Reproduce the data in full, exactly.

SUPPLIED DATA below:

DFT results

r2SCAN+rVV10 predicts that a C atom (in CCl2; bonded to 2 Cl) of reacted CCl4 (split into CCl2 (on Cu) and 2 × Cl (on Cu)) on bare Cu(111) (coverage 1.14 per nm²) (remark: other products may be lower) has a C–Cl bond length of 1.74 Å and a perpendicular height above the outermost heavy atom of the adsorbate-free substrate of 3.5 Å.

formula & symmetry & case & method & result & experiment \\
\hline
BN & P-6m2 & started as P-6m2 & rev-vdW-DF2 & ρ 2.313 g/cm³; mean nearest-neighbor separation 1.450 Å; lattice parameter along the a axis 2.512 Å; unit-cell edge length c 6.519 Å; minimum pair distance r$_{min}$ around B sites 1.450 Å & a = 2.504, c = 6.661 Å (α, hexagonal); BN (cubic (cBN), F-43m): density 3.43 g/cm³ (293 K) \\
ordered Cs$_{0.75}$Na$_{0.25}$Cl & Pm-3m & - & DFT-PBEsol & ρ 3.078 g/cm³; mean nearest-neighbor separation 3.362 Å; lattice parameter along the a axis 6.724 Å; Na–neighbour distance averaged over the 6 closest atoms 3.362 Å; Cs–neighbour distance averaged over the 6 closest atoms 3.362 Å & - \\
LaRhGa3 & I4mm & - & DFT-PBEsol & ρ 7.770 g/cm³; mean nearest-neighbor separation 2.598 Å; lattice parameter along the a axis 4.293 Å; unit-cell edge length c 10.46 Å; average distance from the Ga site to its first coordination shell 2.552 Å & - \\
Ti3CN2 & P-3m1 & - & DFT-r2SCAN & ρ 5.242 g/cm³; mean nearest-neighbor separation 2.120 Å; lattice parameter along the a axis 3.016 Å; unit-cell edge length c 7.385 Å; mean Ti-site bond distance (CN = 6) 2.132 Å & - \\
rock-salt CsCl & Fm-3m & - & DFT-PBEsol & ρ 3.422 g/cm³; mean nearest-neighbor separation 3.444 Å; lattice parameter along the a axis 6.888 Å; mean Cl-site bond distance (CN = 6) 3.444 Å & density 3.23 g/cm³ (halite type, high-temperature phase), a = 7.034 Å (rock-salt) \\
CaPd2As2 & I4/mmm & - & DFT-r2SCAN & ρ 7.053 g/cm³; mean nearest-neighbor separation 2.650 Å; lattice parameter along the a axis 4.302 Å; unit-cell edge length c 10.24 Å; mean Ca-site bond distance (CN = 16) 3.313 Å & a = 4.299, c = 10.102 Å \\
ordered Hf$_{0.5}$Zr$_{0.5}$SiO$_{4}$ & I-4m2 & - & DFT-PBEsol & ρ 5.811 g/cm³; mean nearest-neighbor separation 1.713 Å; lattice parameter along the a axis 6.590 Å; unit-cell edge length c 5.973 Å; Hf–neighbour distance averaged over the 8 closest atoms 2.179 Å; Zr–neighbour distance averaged over the 8 closest atoms 2.194 Å & - \\
K2PdF4 & P4/mmm & - & DFT-r2SCAN & ρ 3.416 g/cm³; mean nearest-neighbor separation 2.195 Å; unit-cell edge length c 3.425 Å; average distance from the F site to its first coordination shell 1.972 Å & - \\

End of SUPPLIED DATA.

__WRITTEN SOLUTION__:
DFT results

r2SCAN+rVV10 predicts that a C atom (in CCl2; bonded to 2 Cl) of reacted CCl4 (split into CCl2 (on Cu) and 2 × Cl (on Cu)) on bare Cu(111) (coverage 1.14 per nm²) (remark: other products may be lower) has a C–Cl bond length of 1.74 Å and a perpendicular height above the outermost heavy atom of the adsorbate-free substrate of 3.5 Å.

formula & symmetry & case & method & result & experiment \\
\hline
BN & P-6m2 & started as P-6m2 & rev-vdW-DF2 & ρ 2.313 g/cm³; mean nearest-neighbor separation 1.450 Å; lattice parameter along the a axis 2.512 Å; unit-cell edge length c 6.519 Å; minimum pair distance r$_{min}$ around B sites 1.450 Å & a = 2.504, c = 6.661 Å (α, hexagonal); BN (cubic (cBN), F-43m): density 3.43 g/cm³ (293 K) \\
ordered Cs$_{0.75}$Na$_{0.25}$Cl & Pm-3m & - & DFT-PBEsol & ρ 3.078 g/cm³; mean nearest-neighbor separation 3.362 Å; lattice parameter along the a axis 6.724 Å; Na–neighbour distance averaged over the 6 closest atoms 3.362 Å; Cs–neighbour distance averaged over the 6 closest atoms 3.362 Å & - \\
LaRhGa3 & I4mm & - & DFT-PBEsol & ρ 7.770 g/cm³; mean nearest-neighbor separation 2.598 Å; lattice parameter along the a axis 4.293 Å; unit-cell edge length c 10.46 Å; average distance from the Ga site to its first coordination shell 2.552 Å & - \\
Ti3CN2 & P-3m1 & - & DFT-r2SCAN & ρ 5.242 g/cm³; mean nearest-neighbor separation 2.120 Å; lattice parameter along the a axis 3.016 Å; unit-cell edge length c 7.385 Å; mean Ti-site bond distance (CN = 6) 2.132 Å & - \\
rock-salt CsCl & Fm-3m & - & DFT-PBEsol & ρ 3.422 g/cm³; mean nearest-neighbor separation 3.444 Å; lattice parameter along the a axis 6.888 Å; mean Cl-site bond distance (CN = 6) 3.444 Å & density 3.23 g/cm³ (halite type, high-temperature phase), a = 7.034 Å (rock-salt) \\
CaPd2As2 & I4/mmm & - & DFT-r2SCAN & ρ 7.053 g/cm³; mean nearest-neighbor separation 2.650 Å; lattice parameter along the a axis 4.302 Å; unit-cell edge length c 10.24 Å; mean Ca-site bond distance (CN = 16) 3.313 Å & a = 4.299, c = 10.102 Å \\
ordered Hf$_{0.5}$Zr$_{0.5}$SiO$_{4}$ & I-4m2 & - & DFT-PBEsol & ρ 5.811 g/cm³; mean nearest-neighbor separation 1.713 Å; lattice parameter along the a axis 6.590 Å; unit-cell edge length c 5.973 Å; Hf–neighbour distance averaged over the 8 closest atoms 2.179 Å; Zr–neighbour distance averaged over the 8 closest atoms 2.194 Å & - \\
K2PdF4 & P4/mmm & - & DFT-r2SCAN & ρ 3.416 g/cm³; mean nearest-neighbor separation 2.195 Å; unit-cell edge length c 3.425 Å; average distance from the F site to its first coordination shell 1.972 Å & - \\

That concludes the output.